== Exercise requirements ==
There is material below. Print exactly the lines starting at the line with "Task: estimate the LDA result for a Se-on-Sb" and ending at the line with "Q: What does PBEsol give for As", ends included, and no others.
#####
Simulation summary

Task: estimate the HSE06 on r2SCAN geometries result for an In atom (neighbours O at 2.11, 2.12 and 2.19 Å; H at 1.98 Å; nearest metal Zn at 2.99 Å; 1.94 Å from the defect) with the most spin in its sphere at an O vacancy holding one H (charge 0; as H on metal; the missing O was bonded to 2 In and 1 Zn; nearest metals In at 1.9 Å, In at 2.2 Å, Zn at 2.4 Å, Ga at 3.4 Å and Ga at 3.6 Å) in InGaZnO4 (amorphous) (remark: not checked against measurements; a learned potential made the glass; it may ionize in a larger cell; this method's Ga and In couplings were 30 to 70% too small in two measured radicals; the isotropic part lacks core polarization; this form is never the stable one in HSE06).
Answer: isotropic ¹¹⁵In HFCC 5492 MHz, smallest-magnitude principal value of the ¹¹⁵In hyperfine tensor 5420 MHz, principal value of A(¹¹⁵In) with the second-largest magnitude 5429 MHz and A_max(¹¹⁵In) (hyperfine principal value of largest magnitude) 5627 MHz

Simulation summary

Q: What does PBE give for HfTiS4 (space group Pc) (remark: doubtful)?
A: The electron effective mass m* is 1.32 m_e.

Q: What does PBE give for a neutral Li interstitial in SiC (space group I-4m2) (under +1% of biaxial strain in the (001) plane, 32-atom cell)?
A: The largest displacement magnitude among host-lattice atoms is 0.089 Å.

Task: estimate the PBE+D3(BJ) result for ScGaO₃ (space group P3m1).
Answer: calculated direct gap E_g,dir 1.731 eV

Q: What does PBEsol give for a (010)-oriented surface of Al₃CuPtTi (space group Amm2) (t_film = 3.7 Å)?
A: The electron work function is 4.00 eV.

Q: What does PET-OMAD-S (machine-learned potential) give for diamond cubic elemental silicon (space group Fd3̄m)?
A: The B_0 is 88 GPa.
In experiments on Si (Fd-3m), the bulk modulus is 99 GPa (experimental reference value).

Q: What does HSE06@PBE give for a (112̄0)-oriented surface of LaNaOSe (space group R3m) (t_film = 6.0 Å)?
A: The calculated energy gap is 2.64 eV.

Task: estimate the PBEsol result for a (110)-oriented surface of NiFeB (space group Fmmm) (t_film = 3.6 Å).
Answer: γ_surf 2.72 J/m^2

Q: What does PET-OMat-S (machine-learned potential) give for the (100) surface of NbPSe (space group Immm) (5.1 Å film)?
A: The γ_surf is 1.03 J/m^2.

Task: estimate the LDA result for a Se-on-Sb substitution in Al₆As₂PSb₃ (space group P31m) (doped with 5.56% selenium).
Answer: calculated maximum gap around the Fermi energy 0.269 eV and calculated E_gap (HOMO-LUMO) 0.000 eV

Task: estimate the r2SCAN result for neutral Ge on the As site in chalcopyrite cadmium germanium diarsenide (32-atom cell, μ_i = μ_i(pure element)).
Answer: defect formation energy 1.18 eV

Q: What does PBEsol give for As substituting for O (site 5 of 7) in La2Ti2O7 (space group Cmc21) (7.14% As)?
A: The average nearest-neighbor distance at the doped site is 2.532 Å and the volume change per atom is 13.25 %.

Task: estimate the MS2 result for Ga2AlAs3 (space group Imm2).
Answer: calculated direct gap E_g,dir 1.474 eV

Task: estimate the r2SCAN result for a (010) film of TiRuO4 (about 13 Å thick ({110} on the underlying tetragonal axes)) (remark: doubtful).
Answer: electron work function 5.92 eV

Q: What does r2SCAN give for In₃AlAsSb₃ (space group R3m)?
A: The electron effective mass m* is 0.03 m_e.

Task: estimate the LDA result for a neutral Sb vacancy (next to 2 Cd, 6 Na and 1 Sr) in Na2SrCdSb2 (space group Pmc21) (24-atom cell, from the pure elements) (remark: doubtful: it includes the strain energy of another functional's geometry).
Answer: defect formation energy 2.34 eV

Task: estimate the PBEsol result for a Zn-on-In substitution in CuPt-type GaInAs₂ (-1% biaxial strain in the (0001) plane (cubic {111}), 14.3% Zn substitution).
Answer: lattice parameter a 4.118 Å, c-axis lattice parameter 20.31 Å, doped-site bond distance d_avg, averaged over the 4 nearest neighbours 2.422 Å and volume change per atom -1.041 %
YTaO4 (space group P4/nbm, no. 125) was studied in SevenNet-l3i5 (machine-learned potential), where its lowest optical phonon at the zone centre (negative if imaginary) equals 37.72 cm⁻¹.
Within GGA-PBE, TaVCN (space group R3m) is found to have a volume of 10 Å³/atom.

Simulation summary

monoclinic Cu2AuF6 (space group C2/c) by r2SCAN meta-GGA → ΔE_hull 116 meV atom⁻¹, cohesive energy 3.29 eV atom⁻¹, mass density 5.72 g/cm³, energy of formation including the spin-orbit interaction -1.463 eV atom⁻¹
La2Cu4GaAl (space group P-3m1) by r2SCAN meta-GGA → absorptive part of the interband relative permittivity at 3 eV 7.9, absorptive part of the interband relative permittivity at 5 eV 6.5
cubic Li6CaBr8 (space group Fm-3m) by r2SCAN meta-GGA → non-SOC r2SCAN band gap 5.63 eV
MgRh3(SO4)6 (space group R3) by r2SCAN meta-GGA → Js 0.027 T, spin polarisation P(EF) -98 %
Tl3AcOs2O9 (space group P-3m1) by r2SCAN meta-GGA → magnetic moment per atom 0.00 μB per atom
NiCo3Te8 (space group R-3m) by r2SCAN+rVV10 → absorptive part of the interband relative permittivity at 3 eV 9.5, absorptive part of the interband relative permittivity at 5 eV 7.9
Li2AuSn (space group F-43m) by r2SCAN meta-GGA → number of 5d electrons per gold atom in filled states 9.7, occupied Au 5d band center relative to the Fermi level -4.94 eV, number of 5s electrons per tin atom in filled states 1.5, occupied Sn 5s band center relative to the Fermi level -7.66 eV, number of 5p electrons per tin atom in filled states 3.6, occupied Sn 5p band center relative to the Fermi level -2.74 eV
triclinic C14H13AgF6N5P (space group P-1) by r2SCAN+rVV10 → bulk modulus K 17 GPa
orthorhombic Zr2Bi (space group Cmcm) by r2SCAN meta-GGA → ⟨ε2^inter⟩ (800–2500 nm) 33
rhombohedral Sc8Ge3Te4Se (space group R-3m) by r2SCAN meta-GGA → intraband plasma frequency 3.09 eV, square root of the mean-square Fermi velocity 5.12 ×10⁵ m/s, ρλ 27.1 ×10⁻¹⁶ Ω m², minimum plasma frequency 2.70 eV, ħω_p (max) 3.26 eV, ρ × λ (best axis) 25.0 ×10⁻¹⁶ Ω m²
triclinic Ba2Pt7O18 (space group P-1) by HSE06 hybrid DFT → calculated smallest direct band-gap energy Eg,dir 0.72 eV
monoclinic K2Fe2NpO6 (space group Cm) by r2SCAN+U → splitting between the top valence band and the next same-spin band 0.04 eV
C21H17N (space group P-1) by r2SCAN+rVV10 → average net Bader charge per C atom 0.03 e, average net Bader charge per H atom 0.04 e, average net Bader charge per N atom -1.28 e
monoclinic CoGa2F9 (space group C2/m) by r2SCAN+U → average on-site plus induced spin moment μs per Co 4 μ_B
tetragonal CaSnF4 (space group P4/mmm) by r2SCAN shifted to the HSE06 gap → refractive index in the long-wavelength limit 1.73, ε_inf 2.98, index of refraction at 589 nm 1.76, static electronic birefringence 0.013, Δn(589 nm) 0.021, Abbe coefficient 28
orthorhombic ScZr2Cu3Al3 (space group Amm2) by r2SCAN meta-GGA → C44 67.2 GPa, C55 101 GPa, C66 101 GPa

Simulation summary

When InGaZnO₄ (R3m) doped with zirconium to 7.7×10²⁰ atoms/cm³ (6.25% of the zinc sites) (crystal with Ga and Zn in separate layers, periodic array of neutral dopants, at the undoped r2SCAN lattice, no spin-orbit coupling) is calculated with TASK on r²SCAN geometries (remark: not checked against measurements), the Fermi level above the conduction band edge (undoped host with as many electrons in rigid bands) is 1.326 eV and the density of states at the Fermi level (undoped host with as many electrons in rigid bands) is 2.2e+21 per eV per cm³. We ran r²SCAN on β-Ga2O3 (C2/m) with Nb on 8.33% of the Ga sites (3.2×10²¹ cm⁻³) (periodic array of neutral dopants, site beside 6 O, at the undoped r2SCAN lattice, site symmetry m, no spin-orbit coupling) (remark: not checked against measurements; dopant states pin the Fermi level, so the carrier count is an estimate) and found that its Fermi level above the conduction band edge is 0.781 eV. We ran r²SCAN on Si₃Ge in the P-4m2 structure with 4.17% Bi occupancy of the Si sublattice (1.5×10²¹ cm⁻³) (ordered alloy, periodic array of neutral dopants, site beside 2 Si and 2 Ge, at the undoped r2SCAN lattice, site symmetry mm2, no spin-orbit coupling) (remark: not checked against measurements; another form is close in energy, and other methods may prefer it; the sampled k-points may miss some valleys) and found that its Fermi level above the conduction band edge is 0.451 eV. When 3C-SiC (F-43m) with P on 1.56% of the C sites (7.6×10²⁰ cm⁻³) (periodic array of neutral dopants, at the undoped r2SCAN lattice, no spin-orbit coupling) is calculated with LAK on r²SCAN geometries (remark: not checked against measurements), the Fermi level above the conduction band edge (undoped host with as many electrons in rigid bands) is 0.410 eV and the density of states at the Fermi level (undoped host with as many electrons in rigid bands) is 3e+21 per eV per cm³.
#####
== Response to this exercise ==
Task: estimate the LDA result for a Se-on-Sb substitution in Al₆As₂PSb₃ (space group P31m) (doped with 5.56% selenium).
Answer: calculated maximum gap around the Fermi energy 0.269 eV and calculated E_gap (HOMO-LUMO) 0.000 eV

Task: estimate the r2SCAN result for neutral Ge on the As site in chalcopyrite cadmium germanium diarsenide (32-atom cell, μ_i = μ_i(pure element)).
Answer: defect formation energy 1.18 eV

Q: What does PBEsol give for As substituting for O (site 5 of 7) in La2Ti2O7 (space group Cmc21) (7.14% As)?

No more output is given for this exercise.